> **TASK REQUIREMENTS**:
Below are records; how many of their lines contain "into"? Give the number and no other words.

####################

First-principles data

We ran DFT (PBEsol) on Mn2InAl (space group P4/mmm) (remark: without LO-TO splitting) and found that its highest-frequency Γ mode without LO–TO splitting is 334 1/cm.

When cubic AgGa5S8 (space group F-43m) (at the lattice parameters of Sc5AgS8) is calculated with optB86b-vdW, the electronic DOS in a window of about ±0.4 eV centered on the Fermi energy is 0.304 states/eV per atom.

DFT results

When Si substituting for W at the (211) twin boundary in C11b WSi2 (one antisite atom per 0.85 nm²) is calculated with RPBE (remark: not checked against measurements), the minimum segregation energy over all sites, relative to a substitutional site in bulk WSi2 (negative if bound) is -2.24 eV.
When AlCl3(ads) on clean Cu(100) (molecularly adsorbed at 0.99 per nm²) is calculated with vdW-DF2 (remark: the same calculation in r2SCAN+rVV10 missed its lab check; counts from the monomer, though the vapour can be largely dimers), the energy of adsorption, negative when adsorption is favorable is -0.84 eV.
We ran transition-state theory on optB88-vdW//r2SCAN+rVV10 on bis(ethylcyclopentadienyl)ruthenium adsorbed on a full inhibitor layer of butyl(dimethylamino)dimethylsilane (bound by SiMe2(nBu)(NMe2) + H* → SiC6H15* + C2H7N; 2.1 per nm²) on a-SiO2 (4.1 OH/nm²) (1.45 nm² periodic slab model) (remark: not checked against measurements; one patch of a glass that a learned potential made; the slab has a lower form; with estimated vibrations) and found that its activation energy for molecular desorption from the Arrhenius equation at 250 °C is 0.87 eV, its 150 °C rate constant for desorption as the intact molecule, as log10(k/s⁻¹) is 7.9, its 250 °C rate constant for desorption as the intact molecule, as log10(k/s⁻¹) is 9.9 and its 350 °C rate constant for desorption as the intact molecule, as log10(k/s⁻¹) is 11.2.
When the electron-attachment-induced cleavage of vapor-phase ZnHCl into neutral ZnCl and the atomic hydrogen anion is calculated with ωB97M-V//ωB97X-D3(BJ) (remark: not checked against measurements), the thermochemical onset at 0 K is 2.66 eV.
We ran HSE06 on r2SCAN geometries on an O atom (neighbours Zn at 1.99 Å (which has 4 O), Zn at 2.06 Å (5 O), In at 2.10 Å (5 O), In at 2.19 Å (4 O); 3.26 Å from the defect) at an O vacancy (charge +1; the missing O was bonded to 2 In and 2 Zn; nearest metals In at 2.0 Å, Zn at 2.1 Å, In at 2.5 Å, Zn at 2.6 Å and Zn at 3.4 Å) in amorphous In-Zn oxide (In:Zn = 1:5) (remark: a learned potential made the glass; it may ionize in a larger cell; this form is never the stable one in HSE06) and found that its spin-up minus spin-down s-electron count in the atomic PAW sphere is 0.010 electrons and its atomic p spin population (PAW sphere) is 0.051 electrons.
When In-doped SiGe (F-43m, 3.7×10²⁰ cm⁻³, 1.56% of Ge sites substituted) (chemically ordered alloy, ordered neutral dopants, lattice constants fixed at pristine r2SCAN values, dopant site symmetry -43m) is calculated with DFT (r2SCAN) (remark: not checked against measurements), the average In nearest-neighbor distance is 2.514 angstrom, the off-site displacement of the indium atom is 0.00 angstrom and the mean radius R_1 of the replaced atom's first coordination shell in the dopant-free host is 2.402 angstrom.
When Tc on Mg's site in MgO (Fm-3m) (in its lowest form at each charge) is calculated with DFT (r2SCAN) (remark: not checked against measurements), the relaxation volume ΔV_rel of the +2 charge state, Fermi energy at the valence band edge is 5.7 Å^3 and the defect relaxation volume in charge state +2 at E_F = E_CBM is 25.3 Å^3.
When w-GaN:In with In at 33.3% of cation sites (stress-free, single Ga32In16N48 special quasirandom structure, collective polarization reversal through the hexagonal-BN-like intermediate) is calculated with DFT (PBEsol) (remark: not checked against measurements), the polarization reversal barrier is 405.6 meV per formula unit, the energy difference between the reversed and initial states at fixed dopant positions is 0.1 meV per formula unit and the ferroelectric polarization P_s along c, half of the total reversal 2P_s is 123.9 μC/cm2.
We ran r2SCAN+rVV10 on perovskite SrTiO3 with 1 Bi and 1 Na both substituting for Sr per 4 formula units (most stable configuration found, stress-free, Pm symmetry) (remark: not checked against measurements) and found that its mean bond distance around Ti is 1.927 angstrom, its smallest nearest-neighbor distance around Ti is 1.796 angstrom, its effective coordination number (ECN) of titanium is 5.3, its maximum Ti displacement from the ideal position is 0.23 angstrom and its maximum O displacement from the ideal position is 0.26 angstrom.
We ran harmonic transition-state theory on optB88-vdW//rev-vdW-DF2 on the reaction Rh(CH3C(CH2)CH3)(PF3)2* → Rh(PF3)2* + CH3C(CH2)CH3* on Al/Rh-terminated RhAl(110) (remark: the same calculation in rev-vdW-DF2 missed its lab check on barriers; no saddle was found on the path) and found that its log10 of the reverse rate constant in s⁻¹ at 300 °C, per site at unit coverages is 10.1.
When YAl2Ge2 (P-3m1) (crystal structure from r2SCAN) is calculated with hybrid DFT (HSE06), the ⟨v_F⟩ is 9.24 ×10⁵ m/s.
When the removal of one surface atom as H2O(g) on fluorine-terminated wurtzite ZnO(0001) with 5.6 F/nm² in bridging sites, after HF adsorption at 3.7 molecules/nm² (in-plane supercell area: 1.08 nm2) is calculated with HSE06//r2SCAN+rVV10 (remark: not checked against measurements; a rebuilt layer, which a real surface needn't reach; an upper bound; the polar slab has an unscreened field), the removal energy at the easiest site found, with any ligands taken from the surface is 1.90 eV.
When interstitial H in VSi2 (P6222) (most stable site, H next to 2 V and 2 Si) is calculated with DFT (r2SCAN), the closest H-V contact is 1.76 angstrom, the closest H-Si contact is 1.79 angstrom and the H offset from the nearest ideal Si position is 1.64 angstrom.
When gas-phase elimination of an atomic chlorine anion from GaCl2(OH)⁻ to leave GaCl(OH) is calculated with ωB97M-V//ωB97X-D3(BJ) (remark: not checked against measurements), the dissociation energy at 0 K is 2.11 eV.
We ran ωB97M-V//ωB97X-D3(BJ) on gaseous TaCl5(AsH3) (name: (arsine)pentachlorotantalum) (remark: not checked against measurements; DFT may falsely share the charge between the ion's pieces) and found that its adiabatic IP (cation fragments into a weakly bound complex) is 9.27 eV.
We ran r2SCAN+rVV10 on the reaction MoO2Cl2 → MoO2Cl* + Cl* at a full inhibitor layer of dichlorodimethylsilane (bound by SiMe2Cl2 → SiC2H6* + 2 Cl*; 2.0 per nm²) on clean W(110) surface (1.48 nm² periodic slab model) (remark: not checked against measurements; the inhibitors move aside, over an unknown barrier) and found that its transition-state energy relative to the separated reactants is -3.08 eV, its energy barrier with respect to the adsorbed state is 0.04 eV and its energy of the adsorbed products relative to the separated reactants is -3.83 eV.
We ran DD-PBE0 on r2SCAN+rVV10 geometries on rutile TiO2 with 1 Ge for Ti in 8 formula units ((110) film clamped to the lattice of SnO2, space group P1) (remark: not checked against measurements; for one orientation of the dopants) and found that its computed E_gap is 3.26 eV.
When gaseous SnCl3(NHMe)⁺ (doublet, cation of: trichloro(methylamido)tin) is calculated with ωB97X-D3(BJ) (remark: the ion is at best metastable), the Hirshfeld partial charge on tin is 0.69 e, the Hirshfeld charge per Cl atom is -0.05 e, the Hirshfeld charge on the methylamido ligand is 0.47 e, the Hirshfeld spin density on Sn is 0.03, the spin population (Hirshfeld) of each chlorine atom is 0.00 and the Hirshfeld spin population on the methylamido ligand is 0.96.
We ran HSE06-D3(BJ)//r2SCAN+rVV10 on the reaction SnCl4* → Sn vacancy + SnCl4(g) at a top Sn atom (originally bonded to 6 F) on (001)-oriented SnF4 surface (in-plane supercell area: 1.65 nm2) (remark: not checked against measurements; a state may be metastable) and found that its energy required for desorption of the etch product is 1.87 eV.
When gaseous InCl2(iPr-amd) (iPr-amd: N,N'-diisopropylacetamidinato) is calculated with PBE0-D3(BJ), the dipole moment is 6.58 D, the HOMO energy level is -6.68 eV, the computed HOMO/LUMO gap, ΔE_H-L is 5.65 eV, the ZPVE is 647.4 kJ/mol, the standard-state entropy at 298 K is 581 J/(mol K) and the harmonic wavenumber of the most intense infrared absorption is 1571 cm⁻¹.
When gaseous Et2S (name: diethyl sulfide) is calculated with r2SCAN-D4//ωB97X-D3(BJ) (remark: this method's mean absolute error is over its lab check's limit), the vertical ionisation energy (VIE) is 8.24 eV.
We ran harmonic transition-state theory on r2SCAN+rVV10//rev-vdW-DF2 on the reaction Mo((CH3)3CN)2(CH3)Cl* + H* → Mo((CH3)3CN)2Cl* + CH4* on Mo(110) (remark: the same calculation in rev-vdW-DF2 missed its lab check on barriers; a ligand is bound by another atom than usual; further bonds break past the saddle) and found that its log10 k_fwd (s⁻¹ per site, unit coverages) at 200 °C is -0.8, its log10 k_fwd (s⁻¹ per site, unit coverages) at 300 °C is 1.6 and its log10 k_fwd (s⁻¹ per site, unit coverages) at 400 °C is 3.3.
When B solute at the Ir Σ5(310)[001] STGB (fcc) (interstitial, 1.07 solute atoms/nm²) is calculated with PBEsol + spin-orbit coupling + Landauer transport (remark: the same calculation in r2SCAN missed its lab check on pure metals' clean boundaries; may not be converged), the solute-induced increase in specific grain boundary resistance is -0.006 fΩ m², the area-normalized resistance is 0.819 fΩ m², the ⟨R⟩, average electron reflection probability is 61.5 % and the area-normalized Landauer conductance is 0.7510 ×10¹⁵ S/m².
When a parallel bilayer of GaS on H-MoTe2 in AbA BccB stacking (stacking listed bottom to top, anions in uppercase, layers strained to a common in-plane lattice constant) is calculated with optB86b-vdW (remark: not checked against measurements), the valence-band maximum (VBM) vs. vacuum above the slab is -5.119 eV and the CBM vs. vacuum (top surface) is -4.040 eV.
When an O atom (bonded to 4 In; 3.95 Å from the defect) at interstitial H (charge +1; as a hydroxyl; nearest metals Zn at 2.3 Å, In at 2.6 Å, In at 2.7 Å, In at 2.8 Å and In at 2.8 Å) in amorphous indium zinc oxide with an atomic In:Zn ratio of 2:1 is calculated with LAK on r2SCAN geometries (remark: such values missed their lab check; a learned potential made the glass), the NQCC C_Q for ¹⁷O is 2.63 MHz.
We ran HSE06 on r2SCAN geometries on an O atom (bonded to 2 In and 1 Ga at 1.85 to 2.35 Å) in amorphous InGaZnO4 with a low mass density of 5.53 g cm⁻³ (sample 5, generated by quenching, no defect introduced) (remark: such values missed their lab check; a learned potential made the glass) and found that its NQCC C_Q for ¹⁷O is 6.29 MHz.
We ran r2SCAN on r2SCAN+rVV10 geometries on one Ne atom in porous OSG (SiCOH) with CH3/Si = 2/3 (Si27C18O45H54 cell) (in the limiting constriction of one cell, whose centre lies 2.89 Å from the nearest atom of the undistorted network, shortest contact 2.94 Å for Ne···O) (remark: not checked against measurements; the glass is a bond-switching model; a lower path may be missing) and found that its activation energy for permeation, from the gas phase to the top of the easiest path through the glass is -0.03 eV and its migration energy E_m (deepest site to the peak of the lowest-barrier path across the glass) is 0.02 eV.
We ran ωB97X-D3(BJ) on the transition structure for formation of TiHCl3 and SiCl(CH3)3 via gas-phase ligand exchange of TiCl4 with SiH(CH3)3 (via the spin-singlet route) and found that its imaginary frequency magnitude is 173 cm⁻¹, its Ti···Si separation in the additional bonding contact between the reactants is 3.18 angstrom, its Ti–Si Mayer BO (additional inter-reactant bond) is 0.18 and its q_Hirshfeld (first reactant fragment) is -0.09 e.
When the reaction Si-N + HF → Si-F + H-N of one molecule with one Si-N bond in amorphous SiBCN with 8% H (modelled as Si28B24N54C8H10) (at one 1.78 Å bond picked as typical, with the attacked Si bonded to 4 N, and the leaving N to 3 Si at angles of 111° and 122° to the bond) is calculated with rev-vdW-DF2 on r2SCAN+rVV10 geometries (remark: barely checked against measurements; the glass is a bond-switching model; this glass's gap and easiest reactions may be those of defects; probably about 0.2 eV too low, to judge by coupled cluster on molecules), the TS energy (relative to the isolated molecule and bare glass) is 0.96 eV and the E_TS − E(lowest state of the molecule beside the bond) is 1.34 eV.
When aqueous Ge-Si scission with HF2⁻ as the etching species (Ge(SiH3)(OH)2-SiH3 cluster for SiGe) (microsolvated by 4 additional H2O, c(etchant) = 1 mol/L, direct path without an adduct) is calculated with r2SCAN-D4/SMD//B3LYP-D4 (remark: this method missed its lab check; ωB97M-V's barriers for Ge and SiGe are far above those from measured etch rates), the Δ‡G at 25 °C (greatest increase from the reactants or any preceding local minimum) is 126.1 kJ/mol and the common logarithm of the transition-state theory (TST) rate per bond per second in 1 molar etchant at 25 °C is -9.3.
When subsurface interstitial S under the Rh(111) surface (1.8 S atoms/nm², most stable site 2.15 to 4.3 Å deep) is calculated with r2SCAN+rVV10 on rescaled rev-vdW-DF2 geometries (remark: the same calculation in rev-vdW-DF2 missed its lab check on pure metals; the slab may have a lower magnetic state), the absorption energy E_abs (S from gaseous H2S minus H2, negative values exothermic) is 2.07 eV and the ΔE vs. S(ads) is 4.58 eV.
We ran r2SCAN+rVV10 on an isolated slab with 2 metal-atom layers built from bulk ferroelectric Pca21 Hf0.5Zr0.5O2 in the (111) orientation (polar axis: c, cation order: alternating Hf/Zr planes, in-plane lattice: relaxed, areas: as cut, adsorbates: none, face labels: by as-cut polarization) (remark: not checked against measurements; the film left that phase as it relaxed, and what it became depends on the search) and found that its average M–O_3c bond length on the negative polar face is 2.12 angstrom, its average Bader charge of O bonded to 3 cations at the negative polar face is -1.32 e, its average M–O_4c bond length on the negative polar face is 2.15 angstrom and its average Bader charge of O bonded to 4 cations at the negative polar face is -1.34 e.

####################

> **EXPECTED ANSWER**:
2